§ **Problem details**
When the line containing "A: The formation energy is 1.2 eV." appears in the data below, begin copying there and stop only after the line containing "is 3.471 μ_B.".

§ **Dataset extract**
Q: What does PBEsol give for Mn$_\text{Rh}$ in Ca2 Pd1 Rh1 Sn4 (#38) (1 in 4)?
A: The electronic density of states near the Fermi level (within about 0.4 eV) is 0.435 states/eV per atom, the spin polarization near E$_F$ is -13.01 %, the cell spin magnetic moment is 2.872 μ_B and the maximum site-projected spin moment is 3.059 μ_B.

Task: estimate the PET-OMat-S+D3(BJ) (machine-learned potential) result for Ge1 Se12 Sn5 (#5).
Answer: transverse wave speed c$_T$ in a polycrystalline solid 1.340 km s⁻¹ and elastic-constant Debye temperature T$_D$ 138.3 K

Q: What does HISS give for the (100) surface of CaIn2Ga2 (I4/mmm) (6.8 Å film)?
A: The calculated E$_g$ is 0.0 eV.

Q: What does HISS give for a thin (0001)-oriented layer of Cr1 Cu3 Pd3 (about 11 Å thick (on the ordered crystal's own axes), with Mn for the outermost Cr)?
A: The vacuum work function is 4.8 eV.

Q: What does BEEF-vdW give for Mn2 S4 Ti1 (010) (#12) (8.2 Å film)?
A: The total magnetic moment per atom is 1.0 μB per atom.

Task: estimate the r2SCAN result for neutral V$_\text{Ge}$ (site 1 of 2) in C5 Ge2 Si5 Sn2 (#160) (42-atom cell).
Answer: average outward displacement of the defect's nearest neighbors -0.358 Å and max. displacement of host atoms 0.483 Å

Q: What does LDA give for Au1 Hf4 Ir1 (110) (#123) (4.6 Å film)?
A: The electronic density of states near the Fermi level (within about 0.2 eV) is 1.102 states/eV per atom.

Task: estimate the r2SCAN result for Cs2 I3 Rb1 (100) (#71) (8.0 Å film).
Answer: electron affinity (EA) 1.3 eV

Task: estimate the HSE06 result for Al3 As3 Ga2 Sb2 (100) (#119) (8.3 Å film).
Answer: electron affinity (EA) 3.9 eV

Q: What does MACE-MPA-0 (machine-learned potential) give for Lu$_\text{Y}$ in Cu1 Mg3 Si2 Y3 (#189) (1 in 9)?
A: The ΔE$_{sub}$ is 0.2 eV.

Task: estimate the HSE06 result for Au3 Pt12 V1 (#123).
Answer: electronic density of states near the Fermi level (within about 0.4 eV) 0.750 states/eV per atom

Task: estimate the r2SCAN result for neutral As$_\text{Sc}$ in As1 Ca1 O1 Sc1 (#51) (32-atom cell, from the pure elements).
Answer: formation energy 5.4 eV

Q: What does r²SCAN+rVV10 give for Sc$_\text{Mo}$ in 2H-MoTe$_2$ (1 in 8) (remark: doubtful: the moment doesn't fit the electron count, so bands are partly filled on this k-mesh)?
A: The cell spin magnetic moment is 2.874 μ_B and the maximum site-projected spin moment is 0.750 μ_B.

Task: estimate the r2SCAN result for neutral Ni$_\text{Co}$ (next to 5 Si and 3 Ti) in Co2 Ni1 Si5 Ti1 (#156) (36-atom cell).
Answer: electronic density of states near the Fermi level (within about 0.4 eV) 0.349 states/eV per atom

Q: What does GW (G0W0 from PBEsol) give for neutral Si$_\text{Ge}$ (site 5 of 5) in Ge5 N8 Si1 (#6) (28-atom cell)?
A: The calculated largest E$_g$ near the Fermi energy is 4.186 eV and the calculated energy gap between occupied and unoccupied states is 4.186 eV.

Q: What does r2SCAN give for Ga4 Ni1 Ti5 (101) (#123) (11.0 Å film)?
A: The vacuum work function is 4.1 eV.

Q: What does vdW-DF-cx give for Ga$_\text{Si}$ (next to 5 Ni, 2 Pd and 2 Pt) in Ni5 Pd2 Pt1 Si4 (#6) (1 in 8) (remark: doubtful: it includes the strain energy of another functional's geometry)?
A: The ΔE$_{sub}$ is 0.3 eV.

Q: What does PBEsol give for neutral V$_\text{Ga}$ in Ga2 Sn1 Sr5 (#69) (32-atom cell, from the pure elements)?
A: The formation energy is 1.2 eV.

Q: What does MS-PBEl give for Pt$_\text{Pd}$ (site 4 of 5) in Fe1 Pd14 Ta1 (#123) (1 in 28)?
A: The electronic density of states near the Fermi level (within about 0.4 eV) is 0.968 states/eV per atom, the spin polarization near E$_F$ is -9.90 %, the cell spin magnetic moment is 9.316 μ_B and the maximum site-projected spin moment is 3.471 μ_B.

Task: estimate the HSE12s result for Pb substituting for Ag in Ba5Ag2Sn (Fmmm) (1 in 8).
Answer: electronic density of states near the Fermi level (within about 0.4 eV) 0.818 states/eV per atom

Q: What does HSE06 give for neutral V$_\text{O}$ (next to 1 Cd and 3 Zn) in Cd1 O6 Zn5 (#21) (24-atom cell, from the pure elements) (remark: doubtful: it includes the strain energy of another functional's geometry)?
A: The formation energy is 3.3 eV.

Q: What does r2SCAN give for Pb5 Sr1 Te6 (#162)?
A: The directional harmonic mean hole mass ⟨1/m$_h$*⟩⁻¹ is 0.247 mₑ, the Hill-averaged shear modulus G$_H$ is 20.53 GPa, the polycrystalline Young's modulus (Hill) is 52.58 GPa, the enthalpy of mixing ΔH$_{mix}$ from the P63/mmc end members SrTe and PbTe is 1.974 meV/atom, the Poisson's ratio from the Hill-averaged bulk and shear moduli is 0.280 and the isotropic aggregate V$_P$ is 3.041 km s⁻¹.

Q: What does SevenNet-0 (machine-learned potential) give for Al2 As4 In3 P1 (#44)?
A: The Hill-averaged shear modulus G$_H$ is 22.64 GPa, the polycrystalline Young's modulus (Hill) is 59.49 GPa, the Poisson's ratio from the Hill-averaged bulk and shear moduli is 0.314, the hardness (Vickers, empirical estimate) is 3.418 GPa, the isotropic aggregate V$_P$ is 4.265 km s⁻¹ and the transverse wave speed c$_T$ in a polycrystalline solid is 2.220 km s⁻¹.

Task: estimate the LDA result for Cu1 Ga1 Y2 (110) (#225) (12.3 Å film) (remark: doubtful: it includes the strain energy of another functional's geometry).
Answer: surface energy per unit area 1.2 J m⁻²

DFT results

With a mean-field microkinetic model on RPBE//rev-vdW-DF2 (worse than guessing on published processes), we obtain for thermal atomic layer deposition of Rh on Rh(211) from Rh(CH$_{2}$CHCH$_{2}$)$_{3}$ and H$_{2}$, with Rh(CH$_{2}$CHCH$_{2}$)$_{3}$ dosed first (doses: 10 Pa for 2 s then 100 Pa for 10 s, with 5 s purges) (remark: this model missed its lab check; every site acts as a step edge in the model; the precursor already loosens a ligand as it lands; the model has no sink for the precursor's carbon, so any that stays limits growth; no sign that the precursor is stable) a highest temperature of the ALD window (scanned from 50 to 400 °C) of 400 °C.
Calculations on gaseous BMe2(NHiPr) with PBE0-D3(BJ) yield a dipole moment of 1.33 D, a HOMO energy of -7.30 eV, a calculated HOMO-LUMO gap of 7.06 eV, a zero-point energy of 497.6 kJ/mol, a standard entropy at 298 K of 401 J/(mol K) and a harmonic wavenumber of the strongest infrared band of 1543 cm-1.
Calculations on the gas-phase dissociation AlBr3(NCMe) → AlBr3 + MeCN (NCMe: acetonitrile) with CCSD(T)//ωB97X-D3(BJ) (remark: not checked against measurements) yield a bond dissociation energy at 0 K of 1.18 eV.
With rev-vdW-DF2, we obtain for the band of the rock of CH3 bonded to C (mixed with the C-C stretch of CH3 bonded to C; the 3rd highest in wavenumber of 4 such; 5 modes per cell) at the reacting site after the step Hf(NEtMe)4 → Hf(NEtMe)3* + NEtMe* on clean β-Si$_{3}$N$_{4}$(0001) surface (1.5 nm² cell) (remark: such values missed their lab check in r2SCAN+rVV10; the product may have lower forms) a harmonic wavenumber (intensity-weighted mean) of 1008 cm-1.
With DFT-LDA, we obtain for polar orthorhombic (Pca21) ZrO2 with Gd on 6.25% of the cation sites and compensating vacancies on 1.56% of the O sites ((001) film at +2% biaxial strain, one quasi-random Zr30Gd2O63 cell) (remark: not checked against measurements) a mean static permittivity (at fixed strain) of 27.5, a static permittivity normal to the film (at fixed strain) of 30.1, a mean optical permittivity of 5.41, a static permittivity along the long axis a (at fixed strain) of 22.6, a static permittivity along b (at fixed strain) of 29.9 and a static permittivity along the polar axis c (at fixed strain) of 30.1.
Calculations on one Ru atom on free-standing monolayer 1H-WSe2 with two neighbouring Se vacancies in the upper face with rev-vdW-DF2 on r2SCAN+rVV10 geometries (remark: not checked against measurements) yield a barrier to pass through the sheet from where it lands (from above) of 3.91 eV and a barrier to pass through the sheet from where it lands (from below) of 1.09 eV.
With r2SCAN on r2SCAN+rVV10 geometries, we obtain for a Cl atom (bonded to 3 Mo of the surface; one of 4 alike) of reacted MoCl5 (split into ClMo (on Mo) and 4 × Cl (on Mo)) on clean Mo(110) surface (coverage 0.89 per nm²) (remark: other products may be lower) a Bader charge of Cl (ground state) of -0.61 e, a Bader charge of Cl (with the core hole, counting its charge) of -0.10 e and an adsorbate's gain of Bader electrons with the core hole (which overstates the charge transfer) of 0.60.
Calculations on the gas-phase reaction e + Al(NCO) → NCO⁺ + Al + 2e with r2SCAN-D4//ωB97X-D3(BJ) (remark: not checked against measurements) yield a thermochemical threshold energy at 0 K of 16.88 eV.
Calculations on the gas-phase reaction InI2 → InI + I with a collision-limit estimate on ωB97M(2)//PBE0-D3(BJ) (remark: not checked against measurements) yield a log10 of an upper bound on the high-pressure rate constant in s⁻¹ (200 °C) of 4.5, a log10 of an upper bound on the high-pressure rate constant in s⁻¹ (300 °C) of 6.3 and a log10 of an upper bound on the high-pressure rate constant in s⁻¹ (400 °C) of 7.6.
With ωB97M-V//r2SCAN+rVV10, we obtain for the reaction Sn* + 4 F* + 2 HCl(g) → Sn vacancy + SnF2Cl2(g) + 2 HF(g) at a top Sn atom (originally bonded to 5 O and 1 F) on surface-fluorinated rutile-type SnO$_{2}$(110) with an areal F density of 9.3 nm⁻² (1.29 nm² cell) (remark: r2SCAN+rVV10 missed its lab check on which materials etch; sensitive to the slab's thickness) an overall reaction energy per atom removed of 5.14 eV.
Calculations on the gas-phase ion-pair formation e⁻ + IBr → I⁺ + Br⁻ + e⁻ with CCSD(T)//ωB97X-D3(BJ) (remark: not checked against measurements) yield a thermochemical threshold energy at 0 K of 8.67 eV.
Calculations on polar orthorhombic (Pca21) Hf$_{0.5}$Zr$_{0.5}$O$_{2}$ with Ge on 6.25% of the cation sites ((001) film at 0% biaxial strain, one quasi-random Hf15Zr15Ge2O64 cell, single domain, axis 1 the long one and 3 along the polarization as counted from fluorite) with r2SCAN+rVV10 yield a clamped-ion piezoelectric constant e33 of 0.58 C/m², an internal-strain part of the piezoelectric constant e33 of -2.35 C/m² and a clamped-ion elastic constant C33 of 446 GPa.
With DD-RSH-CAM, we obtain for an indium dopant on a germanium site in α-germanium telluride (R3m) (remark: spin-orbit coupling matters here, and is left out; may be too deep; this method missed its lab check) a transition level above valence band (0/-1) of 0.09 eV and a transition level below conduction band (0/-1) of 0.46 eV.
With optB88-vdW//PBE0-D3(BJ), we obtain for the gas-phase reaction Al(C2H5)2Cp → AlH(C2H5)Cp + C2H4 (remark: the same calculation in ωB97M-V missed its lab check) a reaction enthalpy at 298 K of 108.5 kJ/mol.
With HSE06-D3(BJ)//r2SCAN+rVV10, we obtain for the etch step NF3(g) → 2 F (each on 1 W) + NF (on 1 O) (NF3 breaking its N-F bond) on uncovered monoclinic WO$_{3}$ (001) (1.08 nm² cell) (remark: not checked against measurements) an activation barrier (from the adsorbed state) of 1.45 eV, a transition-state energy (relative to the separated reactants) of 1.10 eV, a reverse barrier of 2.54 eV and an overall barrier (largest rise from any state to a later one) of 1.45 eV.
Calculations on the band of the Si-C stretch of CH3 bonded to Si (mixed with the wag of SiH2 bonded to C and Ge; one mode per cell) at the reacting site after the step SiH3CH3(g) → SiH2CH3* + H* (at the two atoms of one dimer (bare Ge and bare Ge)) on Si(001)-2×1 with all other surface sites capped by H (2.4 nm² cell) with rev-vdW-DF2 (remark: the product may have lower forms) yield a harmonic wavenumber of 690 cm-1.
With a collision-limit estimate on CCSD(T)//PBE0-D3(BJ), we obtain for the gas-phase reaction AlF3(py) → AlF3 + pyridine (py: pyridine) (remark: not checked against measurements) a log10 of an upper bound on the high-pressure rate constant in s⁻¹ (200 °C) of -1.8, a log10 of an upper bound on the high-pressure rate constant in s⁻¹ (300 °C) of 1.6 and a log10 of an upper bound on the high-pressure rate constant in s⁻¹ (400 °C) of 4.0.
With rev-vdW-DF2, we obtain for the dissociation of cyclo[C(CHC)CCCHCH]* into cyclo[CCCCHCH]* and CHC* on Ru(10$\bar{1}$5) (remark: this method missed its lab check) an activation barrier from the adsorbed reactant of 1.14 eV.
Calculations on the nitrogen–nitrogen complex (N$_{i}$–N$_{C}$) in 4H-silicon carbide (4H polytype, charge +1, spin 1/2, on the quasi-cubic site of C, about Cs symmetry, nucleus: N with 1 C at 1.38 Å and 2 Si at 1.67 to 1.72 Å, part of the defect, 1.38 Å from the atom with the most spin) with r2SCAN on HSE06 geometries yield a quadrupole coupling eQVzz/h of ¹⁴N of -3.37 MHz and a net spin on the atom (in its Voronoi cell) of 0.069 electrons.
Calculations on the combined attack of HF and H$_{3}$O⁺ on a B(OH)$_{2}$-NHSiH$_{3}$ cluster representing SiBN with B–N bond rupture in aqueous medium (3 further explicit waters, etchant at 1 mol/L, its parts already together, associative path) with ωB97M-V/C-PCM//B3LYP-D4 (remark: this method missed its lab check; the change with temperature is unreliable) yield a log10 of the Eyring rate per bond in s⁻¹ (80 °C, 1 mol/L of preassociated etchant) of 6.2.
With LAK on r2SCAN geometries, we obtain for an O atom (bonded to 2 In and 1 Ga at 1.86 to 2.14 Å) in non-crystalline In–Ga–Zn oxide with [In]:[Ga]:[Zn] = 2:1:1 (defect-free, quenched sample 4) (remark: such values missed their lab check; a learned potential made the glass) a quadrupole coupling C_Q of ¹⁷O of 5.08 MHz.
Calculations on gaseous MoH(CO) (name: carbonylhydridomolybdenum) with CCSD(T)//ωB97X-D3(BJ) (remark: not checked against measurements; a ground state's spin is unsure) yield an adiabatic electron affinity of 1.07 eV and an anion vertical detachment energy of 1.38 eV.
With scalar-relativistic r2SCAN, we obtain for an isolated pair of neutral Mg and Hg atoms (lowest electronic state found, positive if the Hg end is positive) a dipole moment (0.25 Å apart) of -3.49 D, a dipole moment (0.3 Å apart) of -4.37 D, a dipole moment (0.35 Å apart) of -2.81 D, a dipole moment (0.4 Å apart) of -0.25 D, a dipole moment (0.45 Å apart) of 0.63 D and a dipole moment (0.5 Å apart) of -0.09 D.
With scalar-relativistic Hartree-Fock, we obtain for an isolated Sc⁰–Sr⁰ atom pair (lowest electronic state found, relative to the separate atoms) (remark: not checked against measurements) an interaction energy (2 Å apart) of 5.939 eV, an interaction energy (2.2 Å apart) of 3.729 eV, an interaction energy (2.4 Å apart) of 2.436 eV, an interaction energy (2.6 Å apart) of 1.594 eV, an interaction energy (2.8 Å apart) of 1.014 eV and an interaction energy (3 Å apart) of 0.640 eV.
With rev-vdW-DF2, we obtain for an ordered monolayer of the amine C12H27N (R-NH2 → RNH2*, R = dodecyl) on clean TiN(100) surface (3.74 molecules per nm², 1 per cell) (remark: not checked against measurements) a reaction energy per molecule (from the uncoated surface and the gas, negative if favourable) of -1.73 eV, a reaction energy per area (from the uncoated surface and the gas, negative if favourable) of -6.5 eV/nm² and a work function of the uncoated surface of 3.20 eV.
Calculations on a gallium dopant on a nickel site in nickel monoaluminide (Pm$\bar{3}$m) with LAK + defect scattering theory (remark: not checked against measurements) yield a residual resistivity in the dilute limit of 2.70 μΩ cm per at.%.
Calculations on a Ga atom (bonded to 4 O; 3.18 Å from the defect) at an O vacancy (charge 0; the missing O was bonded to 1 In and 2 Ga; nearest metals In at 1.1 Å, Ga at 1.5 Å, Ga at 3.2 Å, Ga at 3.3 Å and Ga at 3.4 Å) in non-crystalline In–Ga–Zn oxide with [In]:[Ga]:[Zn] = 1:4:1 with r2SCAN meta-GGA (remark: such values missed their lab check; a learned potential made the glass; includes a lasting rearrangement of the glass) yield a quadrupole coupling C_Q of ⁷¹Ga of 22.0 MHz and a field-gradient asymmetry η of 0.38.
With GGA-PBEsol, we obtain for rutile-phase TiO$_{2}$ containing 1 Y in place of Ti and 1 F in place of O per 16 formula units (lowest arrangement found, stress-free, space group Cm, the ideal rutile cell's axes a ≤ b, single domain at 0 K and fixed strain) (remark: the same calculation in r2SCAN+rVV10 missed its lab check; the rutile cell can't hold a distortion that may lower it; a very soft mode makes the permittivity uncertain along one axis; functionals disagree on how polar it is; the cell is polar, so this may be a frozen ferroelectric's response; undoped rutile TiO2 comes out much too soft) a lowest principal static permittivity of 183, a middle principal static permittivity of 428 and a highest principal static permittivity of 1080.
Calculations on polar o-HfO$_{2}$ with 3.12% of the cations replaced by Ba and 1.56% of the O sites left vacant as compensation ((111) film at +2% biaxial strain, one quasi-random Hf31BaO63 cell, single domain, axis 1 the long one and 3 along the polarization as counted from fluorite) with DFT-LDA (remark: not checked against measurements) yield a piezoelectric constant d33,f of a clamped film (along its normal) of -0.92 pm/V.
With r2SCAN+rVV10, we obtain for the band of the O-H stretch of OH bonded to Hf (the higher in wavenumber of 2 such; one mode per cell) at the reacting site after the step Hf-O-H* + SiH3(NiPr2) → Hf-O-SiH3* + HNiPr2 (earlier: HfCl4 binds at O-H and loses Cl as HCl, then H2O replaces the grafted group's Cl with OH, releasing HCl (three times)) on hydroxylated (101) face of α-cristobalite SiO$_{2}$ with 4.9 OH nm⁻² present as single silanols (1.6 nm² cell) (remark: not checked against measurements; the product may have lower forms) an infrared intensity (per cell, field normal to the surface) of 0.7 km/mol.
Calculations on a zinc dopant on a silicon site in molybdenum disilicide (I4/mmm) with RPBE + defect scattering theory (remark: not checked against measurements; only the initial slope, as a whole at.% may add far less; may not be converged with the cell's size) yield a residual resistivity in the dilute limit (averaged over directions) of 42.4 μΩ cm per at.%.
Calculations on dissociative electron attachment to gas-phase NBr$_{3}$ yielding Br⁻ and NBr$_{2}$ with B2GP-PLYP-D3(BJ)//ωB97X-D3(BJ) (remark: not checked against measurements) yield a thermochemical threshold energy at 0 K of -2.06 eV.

§ **Your solution**
A: The formation energy is 1.2 eV.

Q: What does MS-PBEl give for Pt$_\text{Pd}$ (site 4 of 5) in Fe1 Pd14 Ta1 (#123) (1 in 28)?
A: The electronic density of states near the Fermi level (within about 0.4 eV) is 0.968 states/eV per atom, the spin polarization near E$_F$ is -9.90 %, the cell spin magnetic moment is 9.316 μ_B and the maximum site-projected spin moment is 3.471 μ_B.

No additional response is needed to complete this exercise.